WHAT THE EXERCISE ASKS:
For the data below, give again exactly the lines from the one containing "mass 0.285 m0" through the one containing "splitting) 350 cm⁻¹", both ends included, and no others.

(Source records)
________________________

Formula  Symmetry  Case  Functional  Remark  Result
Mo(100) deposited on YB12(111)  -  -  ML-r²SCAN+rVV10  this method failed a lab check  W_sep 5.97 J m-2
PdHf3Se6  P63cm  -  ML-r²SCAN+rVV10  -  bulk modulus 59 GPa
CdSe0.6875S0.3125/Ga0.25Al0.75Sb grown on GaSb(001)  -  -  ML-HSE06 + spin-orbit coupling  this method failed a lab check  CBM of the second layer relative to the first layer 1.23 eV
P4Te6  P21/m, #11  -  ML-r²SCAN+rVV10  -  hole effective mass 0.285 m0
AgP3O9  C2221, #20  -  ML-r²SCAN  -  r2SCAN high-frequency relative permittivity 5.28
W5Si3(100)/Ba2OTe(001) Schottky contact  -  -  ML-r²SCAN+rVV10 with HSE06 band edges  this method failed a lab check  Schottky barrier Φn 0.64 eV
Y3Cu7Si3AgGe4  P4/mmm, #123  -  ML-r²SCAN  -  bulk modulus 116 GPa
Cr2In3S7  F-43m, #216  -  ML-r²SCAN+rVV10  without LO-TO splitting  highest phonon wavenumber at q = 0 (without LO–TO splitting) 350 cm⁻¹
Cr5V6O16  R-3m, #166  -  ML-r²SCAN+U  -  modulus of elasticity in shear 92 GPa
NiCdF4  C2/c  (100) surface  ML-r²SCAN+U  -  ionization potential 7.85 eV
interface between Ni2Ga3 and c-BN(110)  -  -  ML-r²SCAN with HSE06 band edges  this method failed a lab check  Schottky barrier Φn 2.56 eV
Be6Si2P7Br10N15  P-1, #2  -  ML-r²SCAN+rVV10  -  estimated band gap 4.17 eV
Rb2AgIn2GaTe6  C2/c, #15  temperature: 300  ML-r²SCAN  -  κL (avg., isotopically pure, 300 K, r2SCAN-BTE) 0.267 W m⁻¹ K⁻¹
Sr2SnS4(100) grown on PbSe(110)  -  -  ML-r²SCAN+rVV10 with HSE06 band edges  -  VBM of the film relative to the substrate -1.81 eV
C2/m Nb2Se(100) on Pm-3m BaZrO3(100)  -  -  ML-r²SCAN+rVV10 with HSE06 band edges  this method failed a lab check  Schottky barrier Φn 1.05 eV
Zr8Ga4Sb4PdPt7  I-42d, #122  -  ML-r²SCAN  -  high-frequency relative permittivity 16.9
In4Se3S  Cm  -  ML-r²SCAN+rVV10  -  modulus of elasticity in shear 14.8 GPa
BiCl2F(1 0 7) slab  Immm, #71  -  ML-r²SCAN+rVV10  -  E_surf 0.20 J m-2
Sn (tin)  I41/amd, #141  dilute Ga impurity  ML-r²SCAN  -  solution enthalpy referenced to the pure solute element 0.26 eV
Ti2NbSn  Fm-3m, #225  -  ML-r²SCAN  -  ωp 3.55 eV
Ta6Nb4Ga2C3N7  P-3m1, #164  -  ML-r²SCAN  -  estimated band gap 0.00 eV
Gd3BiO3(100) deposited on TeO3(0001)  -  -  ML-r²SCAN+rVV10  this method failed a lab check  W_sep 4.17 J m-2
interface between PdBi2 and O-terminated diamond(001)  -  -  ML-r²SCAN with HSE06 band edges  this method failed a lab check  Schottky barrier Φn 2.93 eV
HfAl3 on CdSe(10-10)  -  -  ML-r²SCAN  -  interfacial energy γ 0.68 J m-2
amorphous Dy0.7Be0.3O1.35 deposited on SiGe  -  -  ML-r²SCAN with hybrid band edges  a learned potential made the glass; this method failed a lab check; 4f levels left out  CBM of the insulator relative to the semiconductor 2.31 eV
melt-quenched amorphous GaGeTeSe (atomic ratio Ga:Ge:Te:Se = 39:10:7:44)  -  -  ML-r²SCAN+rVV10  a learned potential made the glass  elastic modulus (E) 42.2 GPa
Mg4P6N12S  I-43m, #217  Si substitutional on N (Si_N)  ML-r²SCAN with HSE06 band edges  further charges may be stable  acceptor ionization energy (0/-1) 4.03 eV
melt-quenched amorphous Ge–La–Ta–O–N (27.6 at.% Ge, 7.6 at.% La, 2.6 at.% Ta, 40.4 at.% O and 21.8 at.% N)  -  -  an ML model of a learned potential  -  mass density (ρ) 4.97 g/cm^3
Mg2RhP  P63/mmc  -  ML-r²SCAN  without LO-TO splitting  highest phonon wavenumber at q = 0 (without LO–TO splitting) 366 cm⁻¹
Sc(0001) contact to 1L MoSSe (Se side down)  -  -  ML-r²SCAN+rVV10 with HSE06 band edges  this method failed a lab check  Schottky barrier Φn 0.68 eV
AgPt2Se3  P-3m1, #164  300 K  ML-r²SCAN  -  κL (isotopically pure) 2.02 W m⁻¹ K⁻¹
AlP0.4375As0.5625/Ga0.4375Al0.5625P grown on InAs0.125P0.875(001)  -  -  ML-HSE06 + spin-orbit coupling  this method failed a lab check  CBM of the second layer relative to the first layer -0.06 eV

________________________

TASK OUTPUT:
P4Te6  P21/m, #11  -  ML-r²SCAN+rVV10  -  hole effective mass 0.285 m0
AgP3O9  C2221, #20  -  ML-r²SCAN  -  r2SCAN high-frequency relative permittivity 5.28
W5Si3(100)/Ba2OTe(001) Schottky contact  -  -  ML-r²SCAN+rVV10 with HSE06 band edges  this method failed a lab check  Schottky barrier Φn 0.64 eV
Y3Cu7Si3AgGe4  P4/mmm, #123  -  ML-r²SCAN  -  bulk modulus 116 GPa
Cr2In3S7  F-43m, #216  -  ML-r²SCAN+rVV10  without LO-TO splitting  highest phonon wavenumber at q = 0 (without LO–TO splitting) 350 cm⁻¹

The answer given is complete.